*Task prompt:* For this exercise, print the records below verbatim.

(Beginning of Data)

## Hf-Au compound Hf₂Au (space group #194)
ML-r²SCAN results
heat of formation: -0.29 eV/atom

## V-Ni-Pt compound V₂Ni₃Pt (space group #25)
ML-r²SCAN results
bulk modulus B0: 233 GPa

## Sr₂SiBiP (space group #11), (001) surface plane, from the bulk band edges
ML-r²SCAN+rVV10 results
ionisation energy: 3.30 eV

## a-Si₀.₆₇B₀.₂₃W₀.₁O₀.₅₈N₀.₉₄
ML-r²SCAN with HSE06's shift results
remark: a learned potential made the glass; this method failed a lab check
predicted Tauc bandgap Eg: 3.81 eV

## BiCo2GaS6 (space group P21/m), Zr on Bi's site
ML-HSE06 results
remark: further charges may be stable
trap level Et − Ev (0/+): 1.11 eV

## Ba₃InS₄Br (space group #140), barium on the indium site
ML-r²SCAN+rVV10 with HSE06 band edges results
remark: further charges may be stable
trap level Et − Ev (−/0): 1.18 eV

## a-Hf₀.₈₉Lu₀.₁₁O₀.₇₈N₀.₇₈
ML-r²SCAN+rVV10 results
remark: a learned potential made the glass
Young's modulus of elasticity: 161 GPa

## YMgZn2Ge2 (space group P-3m1)
ML-r²SCAN results
plasma frequency ωp: 4.72 eV

## calcium iridium antimonide (CaIrSb₂) (space group #129)
ML-r²SCAN results
predicted electronic band gap: 0.00 eV

## rubidium zinc iodide (Rb₂ZnI₄) (space group #62)
ML-r²SCAN+rVV10 results
heat of formation: -1.29 eV/atom

## Zr-Ga compound ZrGa₂ (space group #70)
ML-r²SCAN results
room-temperature resistivity: 20.2 μΩ-cm

## titanium uranium carbide (Ti₂U₂C₃) (space group #12), migration of the carbon interstitial, path: the easiest
ML-r²SCAN on a learned potential's paths results
diffusion energy barrier: 1.13 eV

## cerium palladium germanide (CePd₅Ge₃) (space group #62)
ML-r²SCAN results
heat of formation: -0.72 eV/atom

## MnCu3Ir2Pd2 (space group I4/mmm)
ML-r²SCAN results
plasma frequency ωp: 3.79 eV

## magnesium calcium selenide (Mg₃CaSe₄) (space group #215), substitutional oxygen impurity at the selenium site
an ML model of the study of a defect (r²SCAN+rVV10, against HSE06's band edges, with one trapped carrier's self-interaction removed) results
remark: further charges may be stable
defect formation energy E_f (EF at midgap, most favorable chemical potentials): 1.31 eV

## C₁₂H₁₂BiI₃N₂ (space group #2)
ML-r²SCAN+rVV10 results
heat of formation: -0.08 eV/atom

## zirconium molybdenum nitride (ZrMo₂N₂) (space group #62), (011) surface plane
ML-RPBE results
RPBE adsorption energy of CO: -1.85 eV

## calcium tantalum oxide (Ca₅Ta₂O₁₀) (space group #36), (110) surface plane
ML-r²SCAN results
surface energy: 0.98 J m-2

## I4̄2d AgAlSe₂(101)/Fm3̄m Cu(100), coincidence cell 3
ML-r²SCAN+rVV10 results
remark: this method failed a lab check
separation work: 1.49 J m-2

## Bi(0001) on a Ti-terminated Ti₅Si₃(0001) substrate
ML-r²SCAN+rVV10 results
remark: this method failed a lab check
ideal work of separation (W_sep): 1.72 J m-2

## tungsten copper chromium oxide (WCuCr₂O₈) (space group #119)
ML-r²SCAN+U results
heat of formation: -1.74 eV/atom

## zirconium scandium vanadium nitride (Zr₄Sc₆V₂N₉) (space group #12), (311̄) surface plane
ML-RPBE results
ΔE_O (RPBE): -2.56 eV

## Si₀.₈Ta₀.₂O₁.₅₃N₀.₃₈/3C-SiC
ML-r²SCAN with hybrid band edges results
remark: a learned potential made the glass; this method failed a lab check
conduction-edge offset (Si₀.₈Ta₀.₂O₁.₅₃N₀.₃₈ minus 3C-SiC): 2.42 eV

## Ge₀.₈₇₅Si₀.₁₂₅/Ge₀.₀₉₃₇₅Si₀.₉₀₆₂₅ interface on a (001) Si₀.₇₅Ge₀.₂₅ substrate
ML-HSE06 + SOC results
remark: this method failed a lab check
conduction band discontinuity ΔEc (positive if higher in Si₀.₉₀₆₂₅Ge₀.₀₉₃₇₅): -0.41 eV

(End of Data)

*Result below:*
## Hf-Au compound Hf₂Au (space group #194)
ML-r²SCAN results
heat of formation: -0.29 eV/atom

## V-Ni-Pt compound V₂Ni₃Pt (space group #25)
ML-r²SCAN results
bulk modulus B0: 233 GPa

## Sr₂SiBiP (space group #11), (001) surface plane, from the bulk band edges
ML-r²SCAN+rVV10 results
ionisation energy: 3.30 eV

## a-Si₀.₆₇B₀.₂₃W₀.₁O₀.₅₈N₀.₉₄
ML-r²SCAN with HSE06's shift results
remark: a learned potential made the glass; this method failed a lab check
predicted Tauc bandgap Eg: 3.81 eV

## BiCo2GaS6 (space group P21/m), Zr on Bi's site
ML-HSE06 results
remark: further charges may be stable
trap level Et − Ev (0/+): 1.11 eV

## Ba₃InS₄Br (space group #140), barium on the indium site
ML-r²SCAN+rVV10 with HSE06 band edges results
remark: further charges may be stable
trap level Et − Ev (−/0): 1.18 eV

## a-Hf₀.₈₉Lu₀.₁₁O₀.₇₈N₀.₇₈
ML-r²SCAN+rVV10 results
remark: a learned potential made the glass
Young's modulus of elasticity: 161 GPa

## YMgZn2Ge2 (space group P-3m1)
ML-r²SCAN results
plasma frequency ωp: 4.72 eV

## calcium iridium antimonide (CaIrSb₂) (space group #129)
ML-r²SCAN results
predicted electronic band gap: 0.00 eV

## rubidium zinc iodide (Rb₂ZnI₄) (space group #62)
ML-r²SCAN+rVV10 results
heat of formation: -1.29 eV/atom

## Zr-Ga compound ZrGa₂ (space group #70)
ML-r²SCAN results
room-temperature resistivity: 20.2 μΩ-cm

## titanium uranium carbide (Ti₂U₂C₃) (space group #12), migration of the carbon interstitial, path: the easiest
ML-r²SCAN on a learned potential's paths results
diffusion energy barrier: 1.13 eV

## cerium palladium germanide (CePd₅Ge₃) (space group #62)
ML-r²SCAN results
heat of formation: -0.72 eV/atom

## MnCu3Ir2Pd2 (space group I4/mmm)
ML-r²SCAN results
plasma frequency ωp: 3.79 eV

## magnesium calcium selenide (Mg₃CaSe₄) (space group #215), substitutional oxygen impurity at the selenium site
an ML model of the study of a defect (r²SCAN+rVV10, against HSE06's band edges, with one trapped carrier's self-interaction removed) results
remark: further charges may be stable
defect formation energy E_f (EF at midgap, most favorable chemical potentials): 1.31 eV

## C₁₂H₁₂BiI₃N₂ (space group #2)
ML-r²SCAN+rVV10 results
heat of formation: -0.08 eV/atom

## zirconium molybdenum nitride (ZrMo₂N₂) (space group #62), (011) surface plane
ML-RPBE results
RPBE adsorption energy of CO: -1.85 eV

## calcium tantalum oxide (Ca₅Ta₂O₁₀) (space group #36), (110) surface plane
ML-r²SCAN results
surface energy: 0.98 J m-2

## I4̄2d AgAlSe₂(101)/Fm3̄m Cu(100), coincidence cell 3
ML-r²SCAN+rVV10 results
remark: this method failed a lab check
separation work: 1.49 J m-2

## Bi(0001) on a Ti-terminated Ti₅Si₃(0001) substrate
ML-r²SCAN+rVV10 results
remark: this method failed a lab check
ideal work of separation (W_sep): 1.72 J m-2

## tungsten copper chromium oxide (WCuCr₂O₈) (space group #119)
ML-r²SCAN+U results
heat of formation: -1.74 eV/atom

## zirconium scandium vanadium nitride (Zr₄Sc₆V₂N₉) (space group #12), (311̄) surface plane
ML-RPBE results
ΔE_O (RPBE): -2.56 eV

## Si₀.₈Ta₀.₂O₁.₅₃N₀.₃₈/3C-SiC
ML-r²SCAN with hybrid band edges results
remark: a learned potential made the glass; this method failed a lab check
conduction-edge offset (Si₀.₈Ta₀.₂O₁.₅₃N₀.₃₈ minus 3C-SiC): 2.42 eV

## Ge₀.₈₇₅Si₀.₁₂₅/Ge₀.₀₉₃₇₅Si₀.₉₀₆₂₅ interface on a (001) Si₀.₇₅Ge₀.₂₅ substrate
ML-HSE06 + SOC results
remark: this method failed a lab check
conduction band discontinuity ΔEc (positive if higher in Si₀.₉₀₆₂₅Ge₀.₀₉₃₇₅): -0.41 eV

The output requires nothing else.